◆ **THE PROBLEM**:
The required result is the number of lines below that hold the word "film", stated without anything else.

BEGIN RECORDS PROVIDED

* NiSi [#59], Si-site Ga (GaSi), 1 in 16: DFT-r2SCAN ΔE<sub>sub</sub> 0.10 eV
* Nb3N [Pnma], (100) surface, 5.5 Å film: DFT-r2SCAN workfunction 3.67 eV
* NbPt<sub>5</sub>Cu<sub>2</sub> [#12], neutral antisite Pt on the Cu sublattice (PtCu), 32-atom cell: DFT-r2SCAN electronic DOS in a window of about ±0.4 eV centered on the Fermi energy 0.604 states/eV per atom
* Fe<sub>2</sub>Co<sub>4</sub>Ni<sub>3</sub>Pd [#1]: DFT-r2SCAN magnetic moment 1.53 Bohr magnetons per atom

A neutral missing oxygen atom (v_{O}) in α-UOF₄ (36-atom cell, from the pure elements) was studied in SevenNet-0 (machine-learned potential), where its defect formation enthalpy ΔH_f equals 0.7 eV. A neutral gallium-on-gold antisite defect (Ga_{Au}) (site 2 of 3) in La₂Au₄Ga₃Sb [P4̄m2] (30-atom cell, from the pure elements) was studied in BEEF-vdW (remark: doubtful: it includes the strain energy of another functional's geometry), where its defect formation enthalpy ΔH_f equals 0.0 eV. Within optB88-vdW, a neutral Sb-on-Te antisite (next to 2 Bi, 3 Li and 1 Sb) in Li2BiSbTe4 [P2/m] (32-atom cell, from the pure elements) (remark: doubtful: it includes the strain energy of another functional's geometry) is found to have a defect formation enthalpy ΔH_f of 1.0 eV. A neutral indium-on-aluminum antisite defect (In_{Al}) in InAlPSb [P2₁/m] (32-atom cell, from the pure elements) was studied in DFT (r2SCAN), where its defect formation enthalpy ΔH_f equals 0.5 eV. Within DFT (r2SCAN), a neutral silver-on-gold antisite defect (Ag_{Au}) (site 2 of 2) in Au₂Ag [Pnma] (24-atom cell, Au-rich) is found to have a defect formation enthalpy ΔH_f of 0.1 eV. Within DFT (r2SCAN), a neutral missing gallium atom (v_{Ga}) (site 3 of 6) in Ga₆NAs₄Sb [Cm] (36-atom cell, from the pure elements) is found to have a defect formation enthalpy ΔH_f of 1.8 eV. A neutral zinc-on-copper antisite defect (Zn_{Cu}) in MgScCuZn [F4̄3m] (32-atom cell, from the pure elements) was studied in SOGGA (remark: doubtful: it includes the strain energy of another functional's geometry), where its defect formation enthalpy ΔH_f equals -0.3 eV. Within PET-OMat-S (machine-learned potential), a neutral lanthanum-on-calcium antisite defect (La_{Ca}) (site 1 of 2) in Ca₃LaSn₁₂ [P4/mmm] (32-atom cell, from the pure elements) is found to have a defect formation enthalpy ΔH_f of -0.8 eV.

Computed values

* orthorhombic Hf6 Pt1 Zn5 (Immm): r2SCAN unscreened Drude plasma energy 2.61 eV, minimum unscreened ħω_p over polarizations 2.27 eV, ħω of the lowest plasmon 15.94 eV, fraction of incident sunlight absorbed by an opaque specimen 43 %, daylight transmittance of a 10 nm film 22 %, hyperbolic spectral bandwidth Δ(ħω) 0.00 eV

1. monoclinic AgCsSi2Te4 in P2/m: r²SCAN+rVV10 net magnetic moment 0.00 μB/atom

END RECORDS PROVIDED
BEGIN RECORDS PROVIDED

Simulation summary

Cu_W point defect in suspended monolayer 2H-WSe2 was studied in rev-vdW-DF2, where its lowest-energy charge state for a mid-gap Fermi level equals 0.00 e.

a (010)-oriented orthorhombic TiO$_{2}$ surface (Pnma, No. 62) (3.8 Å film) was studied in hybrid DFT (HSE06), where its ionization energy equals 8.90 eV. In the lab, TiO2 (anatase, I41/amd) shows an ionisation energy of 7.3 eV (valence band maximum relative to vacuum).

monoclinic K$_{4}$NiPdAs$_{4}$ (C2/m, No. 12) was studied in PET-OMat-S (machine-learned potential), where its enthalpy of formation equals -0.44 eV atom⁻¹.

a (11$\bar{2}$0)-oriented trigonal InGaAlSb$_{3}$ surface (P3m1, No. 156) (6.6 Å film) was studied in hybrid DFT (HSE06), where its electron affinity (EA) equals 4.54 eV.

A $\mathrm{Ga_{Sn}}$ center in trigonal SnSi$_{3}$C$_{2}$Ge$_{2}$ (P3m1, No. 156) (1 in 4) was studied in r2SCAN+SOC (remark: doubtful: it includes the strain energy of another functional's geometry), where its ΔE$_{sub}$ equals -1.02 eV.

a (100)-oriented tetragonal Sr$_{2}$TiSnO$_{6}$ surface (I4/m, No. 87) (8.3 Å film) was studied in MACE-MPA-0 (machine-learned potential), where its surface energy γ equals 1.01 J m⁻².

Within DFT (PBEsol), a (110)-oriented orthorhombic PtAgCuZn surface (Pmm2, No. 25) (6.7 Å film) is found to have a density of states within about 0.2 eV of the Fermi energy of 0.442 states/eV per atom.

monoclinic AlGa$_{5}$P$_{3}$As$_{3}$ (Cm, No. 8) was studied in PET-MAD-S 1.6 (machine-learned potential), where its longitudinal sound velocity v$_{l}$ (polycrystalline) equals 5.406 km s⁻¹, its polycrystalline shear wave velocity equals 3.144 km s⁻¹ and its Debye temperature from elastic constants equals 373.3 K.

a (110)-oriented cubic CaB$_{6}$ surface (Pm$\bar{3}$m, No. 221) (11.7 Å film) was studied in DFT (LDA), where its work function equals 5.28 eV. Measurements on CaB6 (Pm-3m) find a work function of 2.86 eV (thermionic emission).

END RECORDS PROVIDED

◆ **SOLUTION TO THE PROBLEM**:
7